- [TASK DIRECTIONS]:
Look through the entries below and extract exactly the lines from the one containing "-0.10 eV/atom |" through the one containing "6.9 A^3/atom |", ends included.

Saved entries
First-principles data

## strontium lead sulfide (Sr₂PbS₃) (C2/c, no. 15)
SevenNet-l3i5 (machine-learned potential) results
volume: 27.7 Å³ per atom

## Ca₃Mg₂In₃ intermetallic (Immm, no. 71), (010) slab, 9.8 Å film
GGA-PBEsol results
density of states within about 0.2 eV of the Fermi energy: 0.551 states/eV per atom

## Mg₃Y₃RhPd₂ intermetallic (P6̄2m, no. 189)
SevenNet-l3i5 (machine-learned potential) results
volume: 21.7 Å³ per atom

## KLiTiCrSe₄ (P2/m, no. 10)
HSE06 hybrid DFT results
remark: doubtful
theoretical electronic band gap: 1.46 eV

## strontium gallium fluoride (SrGaF₅) (C2/c, no. 15)
r2SCAN+D3(BJ) results
theoretical max. energy gap near E_F: 6.880 eV
theoretical electronic gap between occupied and empty levels: 6.880 eV

## Ba₂CaAu intermetallic (R3m, no. 160)
r2SCAN meta-GGA results
density of states within about 0.2 eV of the Fermi energy: 1.169 states/eV per atom
avg. Fermi velocity v_F: 2.225 10⁵ m/s

## Au₃Ag₇ intermetallic (C2/m, no. 12)
HSE06 hybrid DFT results
remark: doubtful: it includes the strain energy of another functional's geometry
ΔE_f: -0.05 eV per atom

## Bi₂O₂Te (I4/mmm, no. 139), germanium on the tellurium site (Ge_Te), 1 in 5
HSE06 hybrid DFT results
theoretical max. energy gap near E_F: 0.425 eV
theoretical electronic gap between occupied and empty levels: 0.425 eV

## Ag₇Cu₃ intermetallic (P4/mmm, no. 123), (110) slab, 4.0 Å film
HSE06 hybrid DFT results
theoretical electronic band gap: 0.00 eV

## Ca₄Pd₃PtIn₂ intermetallic (P1, no. 1)
PET-OMAD-S (machine-learned potential) results
arithmetic mean of the Voigt and Reuss shear moduli: 25.74 GPa
modulus of elasticity (Hill average): 68.32 GPa
frequency of the highest optical mode at Γ in the computed cell: 207.4 cm-1
ΔE_mix vs. C2/c Ca₂Pt₂In and C2/c Ca₂Pd₂In: -1.460 meV atom⁻¹
Voigt-Reuss-Hill Poisson ratio ν_VRH: 0.327
polycrystalline P-wave velocity: 3.853 km s⁻¹

## LaIrAuAl₅ intermetallic (Imm2, no. 44), (100) slab, 10.3 Å film
r2SCAN meta-GGA results
theoretical electronic band gap: 0.00 eV

## LiO2 (P21/c), N substituting for O (4-fold site), 1 in 32
r2SCAN meta-GGA results
theoretical max. energy gap near E_F: 0.403 eV
theoretical electronic gap between occupied and empty levels: 0.403 eV

## titanium tin carbide (Ti₃SnC) (P4/mbm, no. 127)
GGA-PBEsol results
bulk elastic modulus: 162 GPa

## LaCuAuGe2 (I-4m2), (100) surface, 6.4 Å film
TM results
density of states within about 0.2 eV of the Fermi energy: 0.578 states/eV per atom

## calcium bismuth arsenide (Ca₂BiAs) (P4/mmm, no. 123), neutral bismuth self-interstitial (Biᵢ), 32-atom cell
SCAN+rVV10 results
density of states within about 0.4 eV of the Fermi energy: 0.447 states/eV per atom

## UPdGa (P-62m)
r2SCAN meta-GGA results
magnetic moment per atom: 0.79 μ_B/atom

## GeSi₂C₃ (Cm, no. 8)
vdW-DF3-opt2 results
theoretical max. energy gap near E_F: 0.534 eV
theoretical electronic gap between occupied and empty levels: 0.534 eV

## Sn₂SSe (Pmc2₁, no. 26), free-standing 2D crystal, 3 layers
GLLB-SC results
theoretical lowest direct band-gap energy E_dir: 1.792 eV

## Ag2MnCr2S6 (C2/m), (010) surface, 5.1 Å film
r2SCAN meta-GGA results
remark: doubtful: the cell's symmetry or starting geometry may have kept it from a lower structure
average nearest-neighbor distance ⟨d_NN⟩: 2.306 angstrom
slab thickness between the outermost nuclei: 3.427 angstrom
minimum interatomic distance: 2.261 angstrom

## Ti₃Ru₂Pt intermetallic (P4/mmm, no. 123)
vdW-DF2 results
remark: doubtful: it includes the strain energy of another functional's geometry
ΔE_f: -0.69 eV per atom

## Cr₁₂Fe₂Ru intermetallic (I4/m, no. 87)
r2SCAN meta-GGA results
magnetic moment per atom: 0.34 μ_B/atom

## LaYGa2Al2 (P-3m1), neutral La vacancy, 24-atom cell, from the pure elements
OFR2 results
remark: doubtful: it includes the strain energy of another functional's geometry
formation energy E_f: 4.29 eV

## Cr3Si-type Mo₃Sn, platinum on the molybdenum site (Pt_Mo), 1 in 24
r2SCAN meta-GGA results
a-axis lattice constant: 5.098 angstrom
average distance from the dopant site to its 14 nearest neighbors: 2.981 angstrom
relative change in volume per atom: 0.251 %

## Ag₂In intermetallic (Pnma, no. 62)
r2SCAN meta-GGA results
density of states within about 0.4 eV of the Fermi energy: 0.279 states/eV per atom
Simulation summary

| Formula | Space group | System | Theory | Remark | Result |
|---|---|---|---|---|---|
| Fe-Co-Rh compound Fe13Co2Rh5 | I4/mmm | - | DFT (r2SCAN) | - | heat of formation -0.18 eV/atom |
| Ru2O5 | Cmmm | - | DFT (r2SCAN) | - | volume 12.6 A^3/atom |
| cesium niobium vanadium sulfide (Cs2NbVS5) | Cm | (111) face | DFT (r2SCAN) | - | surface energy σ 0.16 J m-2 |
| TlAgRhMo2O3(PO4)3 | P21/m | - | r2SCAN+U | - | maximum magnetic moment on an individual atom 0.44 μB; magnetisation μ_0M 0.00 T; min(E_non-FM) − E_FM -69 meV per magnetic atom |
| barium phosphide (Ba3P4) | Fdd2 | - | diffusion Monte Carlo on cohesion (with LDA's fixed nodes, against r2SCAN) | - | DMC correction to the cohesive energy -0.14 eV/atom |
| Sr-Pd-Bi compound Sr2Pd3Bi4 | I4/mmm | - | a learned potential, on a structure that the potential relaxed and DFT didn't | - | mean atomic volume of the structure optimised with a machine-learned potential and not with DFT 25.95 A^3/atom; MLIP formation energy (MLIP-relaxed structure, no DFT relaxation) -0.630 eV/atom; MLP-predicted formation energy with respect to competing phases for a structure relaxed by the MLP only, without DFT 24 meV/atom |
| silver bismuth iron oxide (Ag3BiFe4O12) | Im-3 | (110) face | DFT (r2SCAN) | may be polar | surface energy σ 0.96 J m-2 |
| NiPd6Se4 | P21212 | double counting: fixed, bands: pbesol, kelvin: 600 | PBEsol+DMFT at 600 K with a fixed double counting | - | minimum of the magnetic-ion character at the VBM and at the CBM (DMFT, 0 if gapless or if the gap is set by a wide band) 0.00 % |
| Ni-Cu-Cd-Zn compound NiCuCd2Zn2 | C2/m | - | r2SCAN+rVV10 | - | heat of formation -0.10 eV/atom |
| dysprosium manganese silicide (Dy2Mn3Si5) | P4/mnc | - | DFT (r2SCAN) | - | volume 15.4 A^3/atom |
| lanthanum copper oxide (LaCuO3) | R-3c | - | spin-polarised G0W0 from HSE06 | - | height of the lowest empty d state above the conduction band bottom from one-shot GW on top of HSE06 0.00 eV |
| Co-Ni compound CoNi2 | Pnma | - | DFT (r2SCAN) | - | modulus of rigidity (G) 94 GPa; E 248 GPa |
| niobium iron germanide (NbFeGe) | Pnma | - | DFT (r2SCAN) | - | net magnetic moment μ 0.00 μB/atom |
| cobalt platinum iridium telluride (CoPt2IrTe6) | P2/m | - | r2SCAN+rVV10 | - | heat of formation -0.34 eV/atom |
| TiIr2O6 | Pbcn | - | DFT (r2SCAN) | - | heat of formation -1.64 eV/atom |
| scandium tin boride (Sc2SnB2) | Cmmm | spin polarization neglected | DFT (r2SCAN) | - | heat of formation -0.64 eV/atom |
| nickel gold zirconium oxide (NiAu2ZrO4) | Pm | - | r2SCAN+U | - | heat of formation -1.73 eV/atom |
| Li-Fe-Rh-Ga compound LiFeRh4Ga6 | C2/m | - | DFT (r2SCAN) | - | heat of formation -0.54 eV/atom |
| cesium lithium silicide (Cs7LiSi8) | Pa-3 | - | DFT (r2SCAN) | - | net magnetic moment μ 0.00 μB/atom |
| BeB4O6(OH)2 | P21 | - | DFT (r2SCAN) | - | volume 6.9 A^3/atom |
| Ba4Zn3Fe2Si3O16 | P21 | - | DFT (r2SCAN) | - | maximum magnetic moment on an individual atom 3.49 μB; magnetisation μ_0M 0.00 T; min(E_non-FM) − E_FM -362 meV per magnetic atom |
| LiMnP | P-62m | - | DFT (r2SCAN) | - | volume 14.3 A^3/atom |
| barium copper oxide (BaCu2O3) | Fddd | - | r2SCAN+U | - | density ρ 6.01 g/cc |
| nickel molybdenum chloride (NiMoCl6) | R-3 | u: 6.5, double counting: following, kelvin: 600 | PBEsol+DMFT at 600 K with U = 6.5 eV | - | minimum of the magnetic-ion character at the VBM and at the CBM (DMFT, 0 if gapless or if the gap is set by a wide band) 0.00 % |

Simulation summary

| Formula | Space group | Functional | Result |
|---|---|---|---|
| FeCo3Al2 | P4/mmm | r2SCAN+DMFT at 600 K with a fixed double counting, paramagnetic, from the conductivity under 0.5 eV | plasma energy of the conductivity under 0.5 eV by DMFT 3.38 eV |
| ZrNb2C2 | R-3m | r²SCAN | phonon-limited resistivity at 300 K along the best direction in r2SCAN 16.98 μΩ cm; ratio of the highest to the lowest resistivity by direction in r2SCAN 1.24; phonon-limited resistivity at 77 K by Ziman's formula in r2SCAN 1.54 μΩ cm; rise of the phonon-limited resistivity with temperature at 300 K in r2SCAN 0.459 % per K; Drude lifetime of the electrons at 300 K in r2SCAN 20.2 fs; plasma energy in r2SCAN 3.65 eV |
| cubic ordered GaSb0.125As0.875 | #216 | G₀W₀@r2SCAN | calculated band gap by G0W0 to which the spectrum is moved 0.97 eV; calculated band gap by G0W0 0.97 eV |
| La4SnTe3 | I4/mmm | r²SCAN | shear modulus 30 GPa; Young's modulus 75 GPa |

- [SOLUTION FOR THIS TASK]:
| Ni-Cu-Cd-Zn compound NiCuCd2Zn2 | C2/m | - | r2SCAN+rVV10 | - | heat of formation -0.10 eV/atom |
| dysprosium manganese silicide (Dy2Mn3Si5) | P4/mnc | - | DFT (r2SCAN) | - | volume 15.4 A^3/atom |
| lanthanum copper oxide (LaCuO3) | R-3c | - | spin-polarised G0W0 from HSE06 | - | height of the lowest empty d state above the conduction band bottom from one-shot GW on top of HSE06 0.00 eV |
| Co-Ni compound CoNi2 | Pnma | - | DFT (r2SCAN) | - | modulus of rigidity (G) 94 GPa; E 248 GPa |
| niobium iron germanide (NbFeGe) | Pnma | - | DFT (r2SCAN) | - | net magnetic moment μ 0.00 μB/atom |
| cobalt platinum iridium telluride (CoPt2IrTe6) | P2/m | - | r2SCAN+rVV10 | - | heat of formation -0.34 eV/atom |
| TiIr2O6 | Pbcn | - | DFT (r2SCAN) | - | heat of formation -1.64 eV/atom |
| scandium tin boride (Sc2SnB2) | Cmmm | spin polarization neglected | DFT (r2SCAN) | - | heat of formation -0.64 eV/atom |
| nickel gold zirconium oxide (NiAu2ZrO4) | Pm | - | r2SCAN+U | - | heat of formation -1.73 eV/atom |
| Li-Fe-Rh-Ga compound LiFeRh4Ga6 | C2/m | - | DFT (r2SCAN) | - | heat of formation -0.54 eV/atom |
| cesium lithium silicide (Cs7LiSi8) | Pa-3 | - | DFT (r2SCAN) | - | net magnetic moment μ 0.00 μB/atom |
| BeB4O6(OH)2 | P21 | - | DFT (r2SCAN) | - | volume 6.9 A^3/atom |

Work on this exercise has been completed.